PROMPT:
Only the lines from the first line of the material below to the line containing "[PBE] hexagonal SnTa₃Se₆", inclusive, should be copied, each exactly as written.

"""

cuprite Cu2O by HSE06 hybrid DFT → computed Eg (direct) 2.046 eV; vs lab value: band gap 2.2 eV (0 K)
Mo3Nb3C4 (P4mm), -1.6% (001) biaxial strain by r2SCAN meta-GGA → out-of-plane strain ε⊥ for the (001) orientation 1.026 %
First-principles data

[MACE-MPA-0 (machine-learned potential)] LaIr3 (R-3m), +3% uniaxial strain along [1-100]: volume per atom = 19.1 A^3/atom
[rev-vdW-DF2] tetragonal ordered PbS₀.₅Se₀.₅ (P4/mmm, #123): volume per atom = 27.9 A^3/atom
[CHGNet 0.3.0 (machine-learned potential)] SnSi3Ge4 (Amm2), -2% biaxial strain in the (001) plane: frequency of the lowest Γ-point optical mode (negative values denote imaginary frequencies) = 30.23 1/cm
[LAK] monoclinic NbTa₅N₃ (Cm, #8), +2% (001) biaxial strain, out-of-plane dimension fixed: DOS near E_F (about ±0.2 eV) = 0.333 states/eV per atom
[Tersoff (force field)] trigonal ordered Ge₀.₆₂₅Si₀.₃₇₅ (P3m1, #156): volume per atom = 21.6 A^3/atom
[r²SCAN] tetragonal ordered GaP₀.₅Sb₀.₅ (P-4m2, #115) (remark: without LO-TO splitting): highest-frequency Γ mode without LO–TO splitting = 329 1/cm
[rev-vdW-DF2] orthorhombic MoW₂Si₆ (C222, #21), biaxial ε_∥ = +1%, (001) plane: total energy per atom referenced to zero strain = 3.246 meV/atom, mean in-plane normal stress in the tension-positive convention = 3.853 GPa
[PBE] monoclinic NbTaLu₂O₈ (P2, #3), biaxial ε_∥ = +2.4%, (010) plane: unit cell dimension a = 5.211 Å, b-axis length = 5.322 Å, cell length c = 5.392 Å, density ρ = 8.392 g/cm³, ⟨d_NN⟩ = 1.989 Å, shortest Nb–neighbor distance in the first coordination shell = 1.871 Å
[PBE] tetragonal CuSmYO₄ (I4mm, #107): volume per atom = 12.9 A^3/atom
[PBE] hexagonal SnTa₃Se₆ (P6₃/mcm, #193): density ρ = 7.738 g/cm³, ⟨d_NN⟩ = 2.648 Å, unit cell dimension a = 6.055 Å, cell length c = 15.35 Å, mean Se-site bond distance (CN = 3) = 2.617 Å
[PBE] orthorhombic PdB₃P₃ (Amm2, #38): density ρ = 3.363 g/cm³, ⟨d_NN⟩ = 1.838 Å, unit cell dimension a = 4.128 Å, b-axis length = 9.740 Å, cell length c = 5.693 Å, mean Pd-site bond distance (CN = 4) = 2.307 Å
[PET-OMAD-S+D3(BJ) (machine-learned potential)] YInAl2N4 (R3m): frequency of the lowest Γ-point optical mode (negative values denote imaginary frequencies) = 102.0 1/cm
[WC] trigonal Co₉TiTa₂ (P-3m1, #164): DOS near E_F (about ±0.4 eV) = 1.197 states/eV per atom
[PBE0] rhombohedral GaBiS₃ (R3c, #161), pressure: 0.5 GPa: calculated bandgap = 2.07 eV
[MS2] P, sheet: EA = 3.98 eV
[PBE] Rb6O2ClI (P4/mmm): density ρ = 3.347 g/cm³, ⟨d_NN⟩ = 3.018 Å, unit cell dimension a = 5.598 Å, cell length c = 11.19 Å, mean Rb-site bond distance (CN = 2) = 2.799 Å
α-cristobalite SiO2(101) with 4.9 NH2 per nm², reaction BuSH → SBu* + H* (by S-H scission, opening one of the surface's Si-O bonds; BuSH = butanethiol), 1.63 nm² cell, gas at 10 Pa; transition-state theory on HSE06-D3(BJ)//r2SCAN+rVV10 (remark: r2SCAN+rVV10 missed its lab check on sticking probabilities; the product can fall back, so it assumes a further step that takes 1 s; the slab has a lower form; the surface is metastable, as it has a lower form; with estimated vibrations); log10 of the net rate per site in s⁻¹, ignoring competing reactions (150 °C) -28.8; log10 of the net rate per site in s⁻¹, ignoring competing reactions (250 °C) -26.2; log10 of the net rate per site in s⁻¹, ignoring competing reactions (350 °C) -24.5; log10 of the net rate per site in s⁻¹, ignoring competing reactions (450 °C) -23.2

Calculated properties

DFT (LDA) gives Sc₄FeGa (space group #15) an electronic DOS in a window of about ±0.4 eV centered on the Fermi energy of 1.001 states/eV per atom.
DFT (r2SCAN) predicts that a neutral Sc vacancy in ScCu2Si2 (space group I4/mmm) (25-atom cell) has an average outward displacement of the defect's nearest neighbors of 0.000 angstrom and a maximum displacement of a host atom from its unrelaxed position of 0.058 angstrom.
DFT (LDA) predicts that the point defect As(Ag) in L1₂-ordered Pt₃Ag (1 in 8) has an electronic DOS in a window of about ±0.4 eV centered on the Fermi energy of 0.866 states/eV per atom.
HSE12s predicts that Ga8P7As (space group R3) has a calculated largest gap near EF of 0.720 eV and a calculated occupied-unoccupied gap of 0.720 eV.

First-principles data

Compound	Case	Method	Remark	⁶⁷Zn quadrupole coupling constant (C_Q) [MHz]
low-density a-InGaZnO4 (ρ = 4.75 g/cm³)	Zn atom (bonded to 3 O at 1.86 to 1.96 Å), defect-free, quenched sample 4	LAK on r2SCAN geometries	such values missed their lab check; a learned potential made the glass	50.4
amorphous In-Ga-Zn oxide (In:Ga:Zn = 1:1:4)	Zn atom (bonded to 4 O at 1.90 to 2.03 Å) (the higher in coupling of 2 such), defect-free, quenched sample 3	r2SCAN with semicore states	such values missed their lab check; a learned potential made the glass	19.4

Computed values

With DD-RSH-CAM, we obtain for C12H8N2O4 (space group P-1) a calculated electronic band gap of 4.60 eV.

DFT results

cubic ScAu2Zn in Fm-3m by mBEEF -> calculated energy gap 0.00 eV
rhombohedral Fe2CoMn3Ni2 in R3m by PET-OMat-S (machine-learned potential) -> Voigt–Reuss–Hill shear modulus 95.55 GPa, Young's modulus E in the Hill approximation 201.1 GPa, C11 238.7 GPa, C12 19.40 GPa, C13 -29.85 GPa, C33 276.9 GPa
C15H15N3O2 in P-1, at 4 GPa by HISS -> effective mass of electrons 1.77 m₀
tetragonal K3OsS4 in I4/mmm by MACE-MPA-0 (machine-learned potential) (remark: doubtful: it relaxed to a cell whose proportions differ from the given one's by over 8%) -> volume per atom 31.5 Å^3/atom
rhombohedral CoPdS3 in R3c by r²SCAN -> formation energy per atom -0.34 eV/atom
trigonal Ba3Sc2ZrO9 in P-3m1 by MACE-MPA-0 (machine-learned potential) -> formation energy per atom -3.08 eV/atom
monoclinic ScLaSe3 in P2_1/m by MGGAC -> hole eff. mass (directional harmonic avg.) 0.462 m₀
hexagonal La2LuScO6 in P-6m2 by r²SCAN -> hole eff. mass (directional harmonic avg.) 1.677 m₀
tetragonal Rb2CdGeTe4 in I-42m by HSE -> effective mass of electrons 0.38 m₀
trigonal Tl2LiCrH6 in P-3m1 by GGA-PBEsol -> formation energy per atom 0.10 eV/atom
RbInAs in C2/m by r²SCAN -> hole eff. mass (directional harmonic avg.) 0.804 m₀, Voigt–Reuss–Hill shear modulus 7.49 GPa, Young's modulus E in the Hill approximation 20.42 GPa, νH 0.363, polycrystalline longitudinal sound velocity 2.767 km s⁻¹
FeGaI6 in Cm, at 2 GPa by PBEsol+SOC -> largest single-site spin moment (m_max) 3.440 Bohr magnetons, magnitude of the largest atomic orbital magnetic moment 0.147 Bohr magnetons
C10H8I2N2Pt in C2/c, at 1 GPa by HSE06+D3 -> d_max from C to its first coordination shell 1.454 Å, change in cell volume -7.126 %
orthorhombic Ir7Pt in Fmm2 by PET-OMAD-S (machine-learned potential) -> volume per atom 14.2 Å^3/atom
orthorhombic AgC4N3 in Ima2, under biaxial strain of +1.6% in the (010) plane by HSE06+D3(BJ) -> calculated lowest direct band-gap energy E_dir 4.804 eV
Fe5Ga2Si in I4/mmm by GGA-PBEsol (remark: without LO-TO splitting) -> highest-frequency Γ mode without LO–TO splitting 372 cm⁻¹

"""

PROBLEM SOLUTION:
cuprite Cu2O by HSE06 hybrid DFT → computed Eg (direct) 2.046 eV; vs lab value: band gap 2.2 eV (0 K)
Mo3Nb3C4 (P4mm), -1.6% (001) biaxial strain by r2SCAN meta-GGA → out-of-plane strain ε⊥ for the (001) orientation 1.026 %
First-principles data

[MACE-MPA-0 (machine-learned potential)] LaIr3 (R-3m), +3% uniaxial strain along [1-100]: volume per atom = 19.1 A^3/atom
[rev-vdW-DF2] tetragonal ordered PbS₀.₅Se₀.₅ (P4/mmm, #123): volume per atom = 27.9 A^3/atom
[CHGNet 0.3.0 (machine-learned potential)] SnSi3Ge4 (Amm2), -2% biaxial strain in the (001) plane: frequency of the lowest Γ-point optical mode (negative values denote imaginary frequencies) = 30.23 1/cm
[LAK] monoclinic NbTa₅N₃ (Cm, #8), +2% (001) biaxial strain, out-of-plane dimension fixed: DOS near E_F (about ±0.2 eV) = 0.333 states/eV per atom
[Tersoff (force field)] trigonal ordered Ge₀.₆₂₅Si₀.₃₇₅ (P3m1, #156): volume per atom = 21.6 A^3/atom
[r²SCAN] tetragonal ordered GaP₀.₅Sb₀.₅ (P-4m2, #115) (remark: without LO-TO splitting): highest-frequency Γ mode without LO–TO splitting = 329 1/cm
[rev-vdW-DF2] orthorhombic MoW₂Si₆ (C222, #21), biaxial ε_∥ = +1%, (001) plane: total energy per atom referenced to zero strain = 3.246 meV/atom, mean in-plane normal stress in the tension-positive convention = 3.853 GPa
[PBE] monoclinic NbTaLu₂O₈ (P2, #3), biaxial ε_∥ = +2.4%, (010) plane: unit cell dimension a = 5.211 Å, b-axis length = 5.322 Å, cell length c = 5.392 Å, density ρ = 8.392 g/cm³, ⟨d_NN⟩ = 1.989 Å, shortest Nb–neighbor distance in the first coordination shell = 1.871 Å
[PBE] tetragonal CuSmYO₄ (I4mm, #107): volume per atom = 12.9 A^3/atom
[PBE] hexagonal SnTa₃Se₆ (P6₃/mcm, #193): density ρ = 7.738 g/cm³, ⟨d_NN⟩ = 2.648 Å, unit cell dimension a = 6.055 Å, cell length c = 15.35 Å, mean Se-site bond distance (CN = 3) = 2.617 Å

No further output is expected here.